Task item> Return each record shown beneath, word for word.

"""

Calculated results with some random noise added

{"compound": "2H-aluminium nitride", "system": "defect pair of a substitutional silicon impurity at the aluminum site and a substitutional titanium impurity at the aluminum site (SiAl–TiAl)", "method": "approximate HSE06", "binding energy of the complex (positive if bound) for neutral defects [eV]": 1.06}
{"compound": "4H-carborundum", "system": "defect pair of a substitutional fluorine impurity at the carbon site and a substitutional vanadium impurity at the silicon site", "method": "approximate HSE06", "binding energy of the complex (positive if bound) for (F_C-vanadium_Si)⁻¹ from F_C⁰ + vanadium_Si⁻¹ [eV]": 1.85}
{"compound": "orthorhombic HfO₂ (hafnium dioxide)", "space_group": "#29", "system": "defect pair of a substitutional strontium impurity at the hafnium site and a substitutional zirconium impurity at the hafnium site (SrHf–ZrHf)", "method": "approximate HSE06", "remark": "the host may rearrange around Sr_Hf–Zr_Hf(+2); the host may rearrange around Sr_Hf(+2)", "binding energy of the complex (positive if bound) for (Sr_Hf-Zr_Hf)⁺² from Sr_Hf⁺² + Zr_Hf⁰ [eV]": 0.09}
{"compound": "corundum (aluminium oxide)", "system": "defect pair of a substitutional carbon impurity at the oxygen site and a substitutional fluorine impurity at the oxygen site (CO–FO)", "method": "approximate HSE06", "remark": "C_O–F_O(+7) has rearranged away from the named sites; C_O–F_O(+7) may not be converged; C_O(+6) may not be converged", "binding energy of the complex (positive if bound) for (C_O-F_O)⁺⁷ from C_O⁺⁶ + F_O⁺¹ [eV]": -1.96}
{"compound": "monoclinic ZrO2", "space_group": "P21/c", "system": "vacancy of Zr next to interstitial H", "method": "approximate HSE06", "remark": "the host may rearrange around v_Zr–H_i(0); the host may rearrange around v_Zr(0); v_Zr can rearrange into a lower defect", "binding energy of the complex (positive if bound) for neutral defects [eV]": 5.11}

"""

Result for this task>
Calculated results with some random noise added

{"compound": "2H-aluminium nitride", "system": "defect pair of a substitutional silicon impurity at the aluminum site and a substitutional titanium impurity at the aluminum site (SiAl–TiAl)", "method": "approximate HSE06", "binding energy of the complex (positive if bound) for neutral defects [eV]": 1.06}
{"compound": "4H-carborundum", "system": "defect pair of a substitutional fluorine impurity at the carbon site and a substitutional vanadium impurity at the silicon site", "method": "approximate HSE06", "binding energy of the complex (positive if bound) for (F_C-vanadium_Si)⁻¹ from F_C⁰ + vanadium_Si⁻¹ [eV]": 1.85}
{"compound": "orthorhombic HfO₂ (hafnium dioxide)", "space_group": "#29", "system": "defect pair of a substitutional strontium impurity at the hafnium site and a substitutional zirconium impurity at the hafnium site (SrHf–ZrHf)", "method": "approximate HSE06", "remark": "the host may rearrange around Sr_Hf–Zr_Hf(+2); the host may rearrange around Sr_Hf(+2)", "binding energy of the complex (positive if bound) for (Sr_Hf-Zr_Hf)⁺² from Sr_Hf⁺² + Zr_Hf⁰ [eV]": 0.09}
{"compound": "corundum (aluminium oxide)", "system": "defect pair of a substitutional carbon impurity at the oxygen site and a substitutional fluorine impurity at the oxygen site (CO–FO)", "method": "approximate HSE06", "remark": "C_O–F_O(+7) has rearranged away from the named sites; C_O–F_O(+7) may not be converged; C_O(+6) may not be converged", "binding energy of the complex (positive if bound) for (C_O-F_O)⁺⁷ from C_O⁺⁶ + F_O⁺¹ [eV]": -1.96}
{"compound": "monoclinic ZrO2", "space_group": "P21/c", "system": "vacancy of Zr next to interstitial H", "method": "approximate HSE06", "remark": "the host may rearrange around v_Zr–H_i(0); the host may rearrange around v_Zr(0); v_Zr can rearrange into a lower defect", "binding energy of the complex (positive if bound) for neutral defects [eV]": 5.11}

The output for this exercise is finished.